Everything from the first line below through the line with "Calculations on an O atom (neighbours In" is to be transcribed exactly, and nothing past it.

──────── Extracted entries ────────

Calculated properties

Calculations on an O atom (neighbours Ga at 1.83 Å (which has 5 O), In at 2.11 Å (6 O), In at 2.13 Å (5 O)) in underdense amorphous InGaZnO$_{4}$ of density 5.53 g/cm³ (defect-free, quenched sample 2, 1 eV broadening, energy scale calibrated to ZnO's measured peak) with r2SCAN with a full core hole (remark: not checked against measurements; a learned potential made the glass) yield a σ$_{peak}$ (O K-edge absorption, 1st of 4 peaks) of 1.09 Mb, an O K-edge absorption cross section at the 2nd of 4 peaks of 0.64 Mb, an O K-edge absorption cross section at the 3rd of 4 peaks of 0.76 Mb and an O K-edge absorption cross section at the 4th of 4 peaks of 0.37 Mb.
Calculations on an O atom (neighbours Zn at 1.89 Å (which has 4 O), Zn at 1.96 Å (4 O), In at 2.05 Å (6 O)) in amorphous oxide with a metal composition of In:Ga:Zn = 1:3:6 (defect-free, quenched sample 4, 1 eV broadening, energy scale calibrated to ZnO's measured peak) with r2SCAN with a full core hole (remark: not checked against measurements; a learned potential made the glass) yield a σ$_{peak}$ (O K-edge absorption, 1st of 3 peaks) of 0.94 Mb, an O K-edge absorption cross section at the 2nd of 3 peaks of 0.88 Mb and an O K-edge absorption cross section at the 3rd of 3 peaks of 0.43 Mb.
Calculations on an O atom (neighbours In at 2.06 Å (which has 6 O), In at 2.11 Å (6 O), In at 2.17 Å (5 O)) in amorphous-phase In$_{2}$O$_{3}$ (defect-free, quenched sample 3, 1 eV broadening, energy scale calibrated to ZnO's measured peak) with r2SCAN with a full core hole (remark: not checked against measurements; a learned potential made the glass) yield a σ$_{peak}$ (O K-edge absorption, 1st of 3 peaks) of 1.03 Mb, an O K-edge absorption cross section at the 2nd of 3 peaks of 0.63 Mb and an O K-edge absorption cross section at the 3rd of 3 peaks of 0.68 Mb.
Calculations on an O atom (neighbours Zn at 2.00 Å (which has 4 O), Zn at 2.06 Å (4 O), In at 2.16 Å (6 O), In at 2.32 Å (5 O)) in In-Zn-O in the amorphous phase (In:Zn at. ratio 1:1) (defect-free, quenched sample 2, 1 eV broadening, energy scale calibrated to ZnO's measured peak) with r2SCAN with half a core hole (remark: not checked against measurements; a learned potential made the glass) yield a σ$_{peak}$ (O K-edge absorption, 1st of 3 peaks) of 1.02 Mb, an O K-edge absorption cross section at the 2nd of 3 peaks of 1.23 Mb and an O K-edge absorption cross section at the 3rd of 3 peaks of 0.78 Mb.
With LAK with a full core hole on r2SCAN geometries, we obtain for an O atom (neighbours Ga at 1.85 Å (which has 4 O), Ga at 1.89 Å (4 O), Ga at 2.05 Å (5 O); 3.57 Å from the defect) at an O vacancy (charge 0; the missing O was bonded to 2 Ga; nearest metals Ga at 1.3 Å, Ga at 1.6 Å, Ga at 3.0 Å, Ga at 3.5 Å and Ga at 3.7 Å) in amorphous-phase Ga$_{2}$O$_{3}$ (1 eV broadening, energy scale calibrated to ZnO's measured peak) (remark: not checked against measurements; a learned potential made the glass; includes a lasting rearrangement of the glass) a σ$_{peak}$ (O K-edge absorption, 1st of 4 peaks) of 1.16 Mb, an O K-edge absorption cross section at the 2nd of 4 peaks of 0.86 Mb, an O K-edge absorption cross section at the 3rd of 4 peaks of 0.90 Mb and an O K-edge absorption cross section at the 4th of 4 peaks of 0.34 Mb.
With LAK with a full core hole on r2SCAN geometries, we obtain for an O atom (neighbours Ga at 1.82 Å (which has 4 O), In at 2.04 Å (4 O), In at 2.16 Å (5 O)) in In-Ga-O in the amorphous phase (In:Ga at. ratio 1:1) (defect-free, quenched sample 2, rearranged to a lower form, 1 eV broadening, energy scale calibrated to ZnO's measured peak) (remark: not checked against measurements; a learned potential made the glass) a σ$_{peak}$ (O K-edge absorption, 1st of 3 peaks) of 0.99 Mb, an O K-edge absorption cross section at the 2nd of 3 peaks of 0.82 Mb and an O K-edge absorption cross section at the 3rd of 3 peaks of 0.39 Mb.
With LAK with a full core hole on r2SCAN geometries, we obtain for an O atom (neighbours Ga at 1.86 Å (which has 4 O), Zn at 1.99 Å (4 O), Zn at 2.05 Å (4 O), Zn at 2.14 Å (4 O)) in amorphous In-Ga-Zn oxide (In:Ga:Zn = 5:1:6) (defect-free, quenched sample 3, 1 eV broadening, energy scale calibrated to ZnO's measured peak) (remark: not checked against measurements; a learned potential made the glass) an O K-edge peak absorption cross section (single peak) of 1.54 Mb.
With r2SCAN with a full core hole, we obtain for an O atom (of a hydroxyl; neighbours In at 2.21 Å (which has 6 O), In at 2.21 Å (5 O), In at 2.21 Å (6 O); H at 0.999 Å; 1.0 Å from the defect) at interstitial H (charge +1; as a hydroxyl; nearest metals Ga at 2.4 Å, In at 2.6 Å, In at 2.6 Å, Zn at 2.7 Å and In at 2.8 Å) in amorphous oxide with a metal composition of In:Ga:Zn = 3:1:2 (1 eV broadening, energy scale calibrated to ZnO's measured peak) (remark: not checked against measurements; a learned potential made the glass) a σ$_{peak}$ (O K-edge absorption, 1st of 2 peaks) of 0.69 Mb and an O K-edge absorption cross section at the 2nd of 2 peaks of 1.66 Mb.
With LAK with a full core hole on r2SCAN geometries, we obtain for an O atom (neighbours Ga at 1.80 Å (which has 4 O), Zn at 1.87 Å (4 O), In at 2.14 Å (6 O)) in amorphous oxide with a metal composition of In:Ga:Zn = 1:1:2 (defect-free, quenched sample 4, 1 eV broadening, energy scale calibrated to ZnO's measured peak) (remark: not checked against measurements; a learned potential made the glass) a σ$_{peak}$ (O K-edge absorption, 1st of 4 peaks) of 1.05 Mb, an O K-edge absorption cross section at the 2nd of 4 peaks of 0.73 Mb, an O K-edge absorption cross section at the 3rd of 4 peaks of 0.73 Mb and an O K-edge absorption cross section at the 4th of 4 peaks of 0.32 Mb.
With r2SCAN with a full core hole, we obtain for an O atom (neighbours Zn at 2.00 Å (which has 5 O), Zn at 2.03 Å (4 O), In at 2.11 Å (5 O), In at 2.19 Å (5 O)) in amorphous In-Ga-Zn oxide (In:Ga:Zn = 2:1:1) (defect-free, quenched sample 4, 1 eV broadening, energy scale calibrated to ZnO's measured peak) (remark: not checked against measurements; a learned potential made the glass) a σ$_{peak}$ (O K-edge absorption, 1st of 4 peaks) of 0.82 Mb, an O K-edge absorption cross section at the 2nd of 4 peaks of 0.76 Mb, an O K-edge absorption cross section at the 3rd of 4 peaks of 0.74 Mb and an O K-edge absorption cross section at the 4th of 4 peaks of 0.45 Mb.
With LAK with a full core hole on r2SCAN geometries, we obtain for an O atom (neighbours Ga at 1.81 Å (which has 4 O), Zn at 2.01 Å (4 O), In at 2.17 Å (6 O)) in amorphous oxide with a metal composition of In:Ga:Zn = 1:3:2 (defect-free, quenched sample 1, 1 eV broadening, energy scale calibrated to ZnO's measured peak) (remark: not checked against measurements; a learned potential made the glass) a σ$_{peak}$ (O K-edge absorption, 1st of 4 peaks) of 1.04 Mb, an O K-edge absorption cross section at the 2nd of 4 peaks of 0.53 Mb, an O K-edge absorption cross section at the 3rd of 4 peaks of 0.80 Mb and an O K-edge absorption cross section at the 4th of 4 peaks of 0.52 Mb.
Calculations on an O atom (neighbours Ga at 1.87 Å (which has 5 O), In at 2.18 Å (5 O), In at 2.25 Å (6 O), In at 2.30 Å (5 O)) in amorphous oxide with a metal composition of In:Ga:Zn = 3:1:1 (defect-free, quenched sample 3, 1 eV broadening, energy scale calibrated to ZnO's measured peak) with r2SCAN with half a core hole (remark: not checked against measurements; a learned potential made the glass) yield a σ$_{peak}$ (O K-edge absorption, 1st of 3 peaks) of 1.10 Mb, an O K-edge absorption cross section at the 2nd of 3 peaks of 1.16 Mb and an O K-edge absorption cross section at the 3rd of 3 peaks of 0.40 Mb.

────────

■ **Completed task**:
Calculated properties

Calculations on an O atom (neighbours Ga at 1.83 Å (which has 5 O), In at 2.11 Å (6 O), In at 2.13 Å (5 O)) in underdense amorphous InGaZnO$_{4}$ of density 5.53 g/cm³ (defect-free, quenched sample 2, 1 eV broadening, energy scale calibrated to ZnO's measured peak) with r2SCAN with a full core hole (remark: not checked against measurements; a learned potential made the glass) yield a σ$_{peak}$ (O K-edge absorption, 1st of 4 peaks) of 1.09 Mb, an O K-edge absorption cross section at the 2nd of 4 peaks of 0.64 Mb, an O K-edge absorption cross section at the 3rd of 4 peaks of 0.76 Mb and an O K-edge absorption cross section at the 4th of 4 peaks of 0.37 Mb.
Calculations on an O atom (neighbours Zn at 1.89 Å (which has 4 O), Zn at 1.96 Å (4 O), In at 2.05 Å (6 O)) in amorphous oxide with a metal composition of In:Ga:Zn = 1:3:6 (defect-free, quenched sample 4, 1 eV broadening, energy scale calibrated to ZnO's measured peak) with r2SCAN with a full core hole (remark: not checked against measurements; a learned potential made the glass) yield a σ$_{peak}$ (O K-edge absorption, 1st of 3 peaks) of 0.94 Mb, an O K-edge absorption cross section at the 2nd of 3 peaks of 0.88 Mb and an O K-edge absorption cross section at the 3rd of 3 peaks of 0.43 Mb.
Calculations on an O atom (neighbours In at 2.06 Å (which has 6 O), In at 2.11 Å (6 O), In at 2.17 Å (5 O)) in amorphous-phase In$_{2}$O$_{3}$ (defect-free, quenched sample 3, 1 eV broadening, energy scale calibrated to ZnO's measured peak) with r2SCAN with a full core hole (remark: not checked against measurements; a learned potential made the glass) yield a σ$_{peak}$ (O K-edge absorption, 1st of 3 peaks) of 1.03 Mb, an O K-edge absorption cross section at the 2nd of 3 peaks of 0.63 Mb and an O K-edge absorption cross section at the 3rd of 3 peaks of 0.68 Mb.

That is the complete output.